• _What is being asked_:
The reply must consist of the entire listing, reproduced exactly.

• _Data excerpt_:

··········

DFT results

Crystal	System	Theory	Remark	Result
amorphous In-Ga-Zn-O (In:Ga:Zn = 5:1:3)	Zn atom (bonded to 4 O; 3.10 Å from the defect) at interstitial H (charge -1; as a hydroxyl; nearest metals Zn at 2.4 Å, In at 2.5 Å, In at 2.6 Å, In at 2.9 Å and In at 3.1 Å)	HSE06 on r²SCAN geometries	such values missed their lab check; a learned potential made the glass; it may ionize in a larger cell; metals trap two of the electrons, and in HSE06 such forms are almost never as stable as charge +1; includes a lasting rearrangement of the glass	⁶⁷Zn quadrupole coupling C_Q (eQV_zz/h) -22.3 MHz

··········

• _Answer section_:
DFT results

Crystal	System	Theory	Remark	Result
amorphous In-Ga-Zn-O (In:Ga:Zn = 5:1:3)	Zn atom (bonded to 4 O; 3.10 Å from the defect) at interstitial H (charge -1; as a hydroxyl; nearest metals Zn at 2.4 Å, In at 2.5 Å, In at 2.6 Å, In at 2.9 Å and In at 3.1 Å)	HSE06 on r²SCAN geometries	such values missed their lab check; a learned potential made the glass; it may ionize in a larger cell; metals trap two of the electrons, and in HSE06 such forms are almost never as stable as charge +1; includes a lasting rearrangement of the glass	⁶⁷Zn quadrupole coupling C_Q (eQV_zz/h) -22.3 MHz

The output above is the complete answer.